* [What is expected]: Everything in the data below is to be reproduced without any deviation.

* [Data records]:
- Zr2Co2Sn [P4/mbm], (100) surface, 7.1 Å film: HSEsol (remark: doubtful: it includes the strain energy of another functional's geometry) surface energy σ 2.08 J/m²
- Al5Ni [P4/mmm], (110) facet, 9.9 Å film: r2SCAN surface energy σ 1.26 J/m²
- Zn3Cu2Au4 [C2/m], (010) facet, 7.6 Å film: r2SCAN+SOC (remark: doubtful: it includes the strain energy of another functional's geometry) surface energy σ 1.29 J/m²
- TiWN [I41md], (110) surface, 6.0 Å film: rev-vdW-DF2 (remark: doubtful: it includes the strain energy of another functional's geometry) surface energy σ 3.21 J/m²
- LaPdSn [P-62m], (10-10) surface, 6.6 Å film: HSE06 (remark: doubtful: it includes the strain energy of another functional's geometry) surface energy σ 1.13 J/m²
- ordered RuGe0.5Si0.5 [P21], (001) facet, 4.8 Å film: r2SCAN surface energy σ 2.19 J/m²
- In2Se (indium(I) selenide) [Cmcm], (001) facet, 15.0 Å film: SOGGA (remark: doubtful: it includes the strain energy of another functional's geometry) surface energy σ 0.28 J/m²
- MnB4 (manganese tetraboride) [Pnnm], (010) facet, 16.0 Å film: PET-OMat-S (machine-learned potential) surface energy σ 3.71 J/m²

* [Reply to the task]:
- Zr2Co2Sn [P4/mbm], (100) surface, 7.1 Å film: HSEsol (remark: doubtful: it includes the strain energy of another functional's geometry) surface energy σ 2.08 J/m²
- Al5Ni [P4/mmm], (110) facet, 9.9 Å film: r2SCAN surface energy σ 1.26 J/m²
- Zn3Cu2Au4 [C2/m], (010) facet, 7.6 Å film: r2SCAN+SOC (remark: doubtful: it includes the strain energy of another functional's geometry) surface energy σ 1.29 J/m²
- TiWN [I41md], (110) surface, 6.0 Å film: rev-vdW-DF2 (remark: doubtful: it includes the strain energy of another functional's geometry) surface energy σ 3.21 J/m²
- LaPdSn [P-62m], (10-10) surface, 6.6 Å film: HSE06 (remark: doubtful: it includes the strain energy of another functional's geometry) surface energy σ 1.13 J/m²
- ordered RuGe0.5Si0.5 [P21], (001) facet, 4.8 Å film: r2SCAN surface energy σ 2.19 J/m²
- In2Se (indium(I) selenide) [Cmcm], (001) facet, 15.0 Å film: SOGGA (remark: doubtful: it includes the strain energy of another functional's geometry) surface energy σ 0.28 J/m²
- MnB4 (manganese tetraboride) [Pnnm], (010) facet, 16.0 Å film: PET-OMat-S (machine-learned potential) surface energy σ 3.71 J/m²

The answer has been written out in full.